> _TASK STATEMENT_
Give back exactly the lines from the one that includes "Answer: mean nearest-neighbour" to the last line below, both included, and no further lines.

> _PROVIDED ENTRIES_
Task: estimate the optB88-vdW result for Ca2As5P [Cm].
Answer: DOS within ~0.4 eV of E$_{F}$ 0.124 states/eV per atom and ΔE$_{mix}$ vs. C2/m CaAs$_{3}$ and C2/m CaP$_{3}$ 8.748 meV per atom

Task: estimate the HSE06 result for Sb substituting for Se (site 2 of 4) in Cd3Hg3S2Se4 [P3m1] (8.33% Sb).
Answer: calculated energy of the lowest unoccupied state relative to the highest occupied state 0.000 eV

Task: estimate the PBEsol result for CaF2-type PtAl$_{2}$ (111) (13.6-Å-thick slab).
Answer: mean nearest-neighbour distance 2.521 Å, distance between the top and bottom atomic planes of the slab 11.33 Å and minimum nearest-neighbour distance 2.482 Å

Task: estimate the PBE+U result for Sr$_{2}$FePtO$_{6}$ [P4/mmm, No. 123].
Answer: DOS within ~0.4 eV of E$_{F}$ 0.435 states/eV per atom, spin polarization near the Fermi level -11.67 % and max. atomic spin moment m$_{s}$ 3.956 Bohr magnetons

Q: What does PBE+D3(BJ) give for a neutral Br-site vacancy (V$_\text{Br}$) (site 4 of 4) in HfZrBr$_{8}$ [P2, No. 3] (30-atom supercell)?
A: The net spin magnetization integrated over the cell is 1 Bohr magnetons and the max. atomic spin moment m$_{s}$ is 0.260 Bohr magnetons.

Task: estimate the PBE result for RbNaTa$_{4}$O$_{12}$ [F$\bar{4}$3m, No. 216] (remark: doubtful: the cell and its end members may not have kept one structure).
Answer: ΔE$_{mix}$ vs. Fd$\bar{3}$m RbTa$_{2}$O$_{6}$ and Fd$\bar{3}$m NaTa$_{2}$O$_{6}$ 0.154 meV per atom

> _PROBLEM SOLUTION_
Answer: mean nearest-neighbour distance 2.521 Å, distance between the top and bottom atomic planes of the slab 11.33 Å and minimum nearest-neighbour distance 2.482 Å

Task: estimate the PBE+U result for Sr$_{2}$FePtO$_{6}$ [P4/mmm, No. 123].
Answer: DOS within ~0.4 eV of E$_{F}$ 0.435 states/eV per atom, spin polarization near the Fermi level -11.67 % and max. atomic spin moment m$_{s}$ 3.956 Bohr magnetons

Q: What does PBE+D3(BJ) give for a neutral Br-site vacancy (V$_\text{Br}$) (site 4 of 4) in HfZrBr$_{8}$ [P2, No. 3] (30-atom supercell)?
A: The net spin magnetization integrated over the cell is 1 Bohr magnetons and the max. atomic spin moment m$_{s}$ is 0.260 Bohr magnetons.

Task: estimate the PBE result for RbNaTa$_{4}$O$_{12}$ [F$\bar{4}$3m, No. 216] (remark: doubtful: the cell and its end members may not have kept one structure).
Answer: ΔE$_{mix}$ vs. Fd$\bar{3}$m RbTa$_{2}$O$_{6}$ and Fd$\bar{3}$m NaTa$_{2}$O$_{6}$ 0.154 meV per atom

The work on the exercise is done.